AIM OF THE EXERCISE
The lines to copy are those with "monoclinic" in them. Pull each one from the entries below.

(DATA PROVIDED Opens)

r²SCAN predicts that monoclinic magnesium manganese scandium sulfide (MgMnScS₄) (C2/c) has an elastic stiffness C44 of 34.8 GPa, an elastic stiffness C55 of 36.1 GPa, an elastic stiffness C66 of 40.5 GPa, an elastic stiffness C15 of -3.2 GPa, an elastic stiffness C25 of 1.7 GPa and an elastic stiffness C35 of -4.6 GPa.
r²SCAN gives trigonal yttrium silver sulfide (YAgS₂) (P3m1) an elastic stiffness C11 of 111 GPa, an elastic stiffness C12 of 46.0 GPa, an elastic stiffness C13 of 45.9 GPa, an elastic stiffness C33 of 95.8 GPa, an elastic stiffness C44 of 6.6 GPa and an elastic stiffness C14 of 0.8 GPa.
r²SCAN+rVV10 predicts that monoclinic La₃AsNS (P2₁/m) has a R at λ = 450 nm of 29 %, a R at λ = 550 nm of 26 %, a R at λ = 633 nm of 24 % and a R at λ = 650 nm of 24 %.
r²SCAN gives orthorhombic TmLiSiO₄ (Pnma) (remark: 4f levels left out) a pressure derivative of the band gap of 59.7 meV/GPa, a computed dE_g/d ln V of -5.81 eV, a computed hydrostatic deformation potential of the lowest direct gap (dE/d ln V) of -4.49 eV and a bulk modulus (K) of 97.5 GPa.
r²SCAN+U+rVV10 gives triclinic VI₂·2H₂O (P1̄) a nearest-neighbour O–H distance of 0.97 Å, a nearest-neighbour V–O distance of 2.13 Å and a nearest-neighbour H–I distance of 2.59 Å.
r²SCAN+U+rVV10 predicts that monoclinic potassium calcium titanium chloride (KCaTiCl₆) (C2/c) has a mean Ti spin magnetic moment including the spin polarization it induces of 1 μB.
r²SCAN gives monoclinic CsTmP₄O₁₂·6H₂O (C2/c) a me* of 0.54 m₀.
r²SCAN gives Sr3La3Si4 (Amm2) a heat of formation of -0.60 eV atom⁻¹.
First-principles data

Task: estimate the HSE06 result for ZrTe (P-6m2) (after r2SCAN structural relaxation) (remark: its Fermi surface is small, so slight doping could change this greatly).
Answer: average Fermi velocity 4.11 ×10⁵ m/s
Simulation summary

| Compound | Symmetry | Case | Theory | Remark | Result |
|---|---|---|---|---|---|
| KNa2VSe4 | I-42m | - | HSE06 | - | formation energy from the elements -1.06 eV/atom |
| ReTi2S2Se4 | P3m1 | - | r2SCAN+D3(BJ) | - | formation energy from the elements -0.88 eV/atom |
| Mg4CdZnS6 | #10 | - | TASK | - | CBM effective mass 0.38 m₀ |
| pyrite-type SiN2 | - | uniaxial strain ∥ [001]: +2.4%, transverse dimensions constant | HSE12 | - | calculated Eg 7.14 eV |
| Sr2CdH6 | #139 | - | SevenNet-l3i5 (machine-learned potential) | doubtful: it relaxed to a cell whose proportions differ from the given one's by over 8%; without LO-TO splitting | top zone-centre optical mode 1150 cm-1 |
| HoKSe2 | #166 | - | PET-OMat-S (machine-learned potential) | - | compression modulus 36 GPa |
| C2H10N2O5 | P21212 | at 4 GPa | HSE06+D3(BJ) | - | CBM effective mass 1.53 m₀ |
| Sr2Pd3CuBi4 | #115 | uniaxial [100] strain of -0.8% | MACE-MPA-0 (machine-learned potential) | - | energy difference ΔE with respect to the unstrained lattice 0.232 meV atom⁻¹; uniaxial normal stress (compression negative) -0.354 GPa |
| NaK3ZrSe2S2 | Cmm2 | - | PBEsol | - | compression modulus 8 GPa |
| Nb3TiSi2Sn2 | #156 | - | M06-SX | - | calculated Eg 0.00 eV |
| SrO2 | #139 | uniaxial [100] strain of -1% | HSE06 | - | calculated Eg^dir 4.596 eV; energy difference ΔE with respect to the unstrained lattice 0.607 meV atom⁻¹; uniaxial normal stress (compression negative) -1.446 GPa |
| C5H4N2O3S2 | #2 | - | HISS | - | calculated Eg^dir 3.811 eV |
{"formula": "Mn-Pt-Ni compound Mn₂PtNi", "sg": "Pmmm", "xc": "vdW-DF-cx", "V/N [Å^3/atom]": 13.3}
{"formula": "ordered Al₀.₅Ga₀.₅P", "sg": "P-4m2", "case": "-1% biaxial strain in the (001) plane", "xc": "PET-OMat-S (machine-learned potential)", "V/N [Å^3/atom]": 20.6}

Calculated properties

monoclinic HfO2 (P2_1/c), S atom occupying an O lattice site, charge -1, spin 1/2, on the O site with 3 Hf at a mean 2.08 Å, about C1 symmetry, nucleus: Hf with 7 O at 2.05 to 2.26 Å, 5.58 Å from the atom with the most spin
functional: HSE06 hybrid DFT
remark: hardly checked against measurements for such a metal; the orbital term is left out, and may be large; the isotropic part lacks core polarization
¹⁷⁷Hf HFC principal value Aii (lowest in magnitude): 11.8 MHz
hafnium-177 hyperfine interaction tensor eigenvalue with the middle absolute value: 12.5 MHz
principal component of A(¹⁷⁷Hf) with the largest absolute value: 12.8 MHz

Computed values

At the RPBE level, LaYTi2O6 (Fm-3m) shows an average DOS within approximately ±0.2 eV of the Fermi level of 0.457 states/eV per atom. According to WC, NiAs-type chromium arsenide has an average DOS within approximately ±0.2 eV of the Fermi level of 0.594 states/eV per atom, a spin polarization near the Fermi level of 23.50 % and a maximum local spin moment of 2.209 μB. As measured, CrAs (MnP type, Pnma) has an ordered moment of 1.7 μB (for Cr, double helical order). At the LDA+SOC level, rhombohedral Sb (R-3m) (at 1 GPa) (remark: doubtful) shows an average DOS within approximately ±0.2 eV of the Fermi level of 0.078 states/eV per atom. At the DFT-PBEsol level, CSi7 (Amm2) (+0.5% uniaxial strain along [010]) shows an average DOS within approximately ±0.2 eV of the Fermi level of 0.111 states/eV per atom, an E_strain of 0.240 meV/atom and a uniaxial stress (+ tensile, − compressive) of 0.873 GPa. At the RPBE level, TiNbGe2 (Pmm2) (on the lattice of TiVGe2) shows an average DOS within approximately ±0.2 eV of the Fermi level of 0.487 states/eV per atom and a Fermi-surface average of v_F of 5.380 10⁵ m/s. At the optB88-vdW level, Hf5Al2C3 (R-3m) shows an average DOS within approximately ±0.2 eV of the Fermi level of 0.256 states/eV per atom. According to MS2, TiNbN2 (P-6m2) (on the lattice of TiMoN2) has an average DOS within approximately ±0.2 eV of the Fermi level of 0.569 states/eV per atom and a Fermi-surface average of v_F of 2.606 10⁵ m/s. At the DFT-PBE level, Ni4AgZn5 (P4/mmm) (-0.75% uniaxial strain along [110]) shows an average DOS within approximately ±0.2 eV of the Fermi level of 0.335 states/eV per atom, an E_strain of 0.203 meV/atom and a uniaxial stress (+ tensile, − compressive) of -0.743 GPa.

(DATA PROVIDED Closes)
(DATA PROVIDED Opens)

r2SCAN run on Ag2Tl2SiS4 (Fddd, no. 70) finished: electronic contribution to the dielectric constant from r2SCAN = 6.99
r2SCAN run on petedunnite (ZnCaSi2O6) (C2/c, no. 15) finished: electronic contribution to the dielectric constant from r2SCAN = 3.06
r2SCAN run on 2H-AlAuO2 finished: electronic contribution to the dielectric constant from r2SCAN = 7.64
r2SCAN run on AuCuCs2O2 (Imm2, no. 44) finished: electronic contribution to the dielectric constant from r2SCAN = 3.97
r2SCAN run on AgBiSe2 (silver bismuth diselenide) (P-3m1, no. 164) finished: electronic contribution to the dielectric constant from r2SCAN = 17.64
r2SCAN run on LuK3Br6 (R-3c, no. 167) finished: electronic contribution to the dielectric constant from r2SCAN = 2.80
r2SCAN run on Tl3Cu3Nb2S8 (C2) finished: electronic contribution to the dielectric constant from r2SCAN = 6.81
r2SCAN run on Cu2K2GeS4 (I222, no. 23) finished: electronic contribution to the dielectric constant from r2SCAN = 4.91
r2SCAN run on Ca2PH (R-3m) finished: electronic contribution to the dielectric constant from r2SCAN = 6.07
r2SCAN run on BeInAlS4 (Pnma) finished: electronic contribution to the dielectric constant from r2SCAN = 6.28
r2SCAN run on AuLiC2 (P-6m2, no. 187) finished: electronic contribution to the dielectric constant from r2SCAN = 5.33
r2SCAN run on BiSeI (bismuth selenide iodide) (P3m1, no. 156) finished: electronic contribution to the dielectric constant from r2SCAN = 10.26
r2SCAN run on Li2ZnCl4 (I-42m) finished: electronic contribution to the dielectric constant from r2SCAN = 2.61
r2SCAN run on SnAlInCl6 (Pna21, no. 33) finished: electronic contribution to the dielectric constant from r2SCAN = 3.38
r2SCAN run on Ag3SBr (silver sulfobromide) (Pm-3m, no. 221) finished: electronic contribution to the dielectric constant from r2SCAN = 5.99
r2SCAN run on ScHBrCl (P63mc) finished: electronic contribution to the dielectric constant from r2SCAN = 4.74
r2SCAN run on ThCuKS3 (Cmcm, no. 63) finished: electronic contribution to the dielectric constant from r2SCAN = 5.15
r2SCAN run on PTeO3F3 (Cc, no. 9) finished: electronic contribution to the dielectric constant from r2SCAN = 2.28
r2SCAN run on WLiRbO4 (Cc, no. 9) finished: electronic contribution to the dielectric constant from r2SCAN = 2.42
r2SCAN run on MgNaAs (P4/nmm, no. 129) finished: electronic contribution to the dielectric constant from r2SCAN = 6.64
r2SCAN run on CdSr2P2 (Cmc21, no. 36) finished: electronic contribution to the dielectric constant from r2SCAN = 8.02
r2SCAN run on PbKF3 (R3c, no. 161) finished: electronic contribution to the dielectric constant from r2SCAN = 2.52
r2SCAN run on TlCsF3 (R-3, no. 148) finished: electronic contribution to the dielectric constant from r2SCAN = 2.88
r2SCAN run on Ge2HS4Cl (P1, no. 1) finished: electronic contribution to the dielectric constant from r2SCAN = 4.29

(DATA PROVIDED Closes)

RESPONSE TO THE EXERCISE
r²SCAN predicts that monoclinic magnesium manganese scandium sulfide (MgMnScS₄) (C2/c) has an elastic stiffness C44 of 34.8 GPa, an elastic stiffness C55 of 36.1 GPa, an elastic stiffness C66 of 40.5 GPa, an elastic stiffness C15 of -3.2 GPa, an elastic stiffness C25 of 1.7 GPa and an elastic stiffness C35 of -4.6 GPa.
r²SCAN+rVV10 predicts that monoclinic La₃AsNS (P2₁/m) has a R at λ = 450 nm of 29 %, a R at λ = 550 nm of 26 %, a R at λ = 633 nm of 24 % and a R at λ = 650 nm of 24 %.
r²SCAN+U+rVV10 predicts that monoclinic potassium calcium titanium chloride (KCaTiCl₆) (C2/c) has a mean Ti spin magnetic moment including the spin polarization it induces of 1 μB.
r²SCAN gives monoclinic CsTmP₄O₁₂·6H₂O (C2/c) a me* of 0.54 m₀.
monoclinic HfO2 (P2_1/c), S atom occupying an O lattice site, charge -1, spin 1/2, on the O site with 3 Hf at a mean 2.08 Å, about C1 symmetry, nucleus: Hf with 7 O at 2.05 to 2.26 Å, 5.58 Å from the atom with the most spin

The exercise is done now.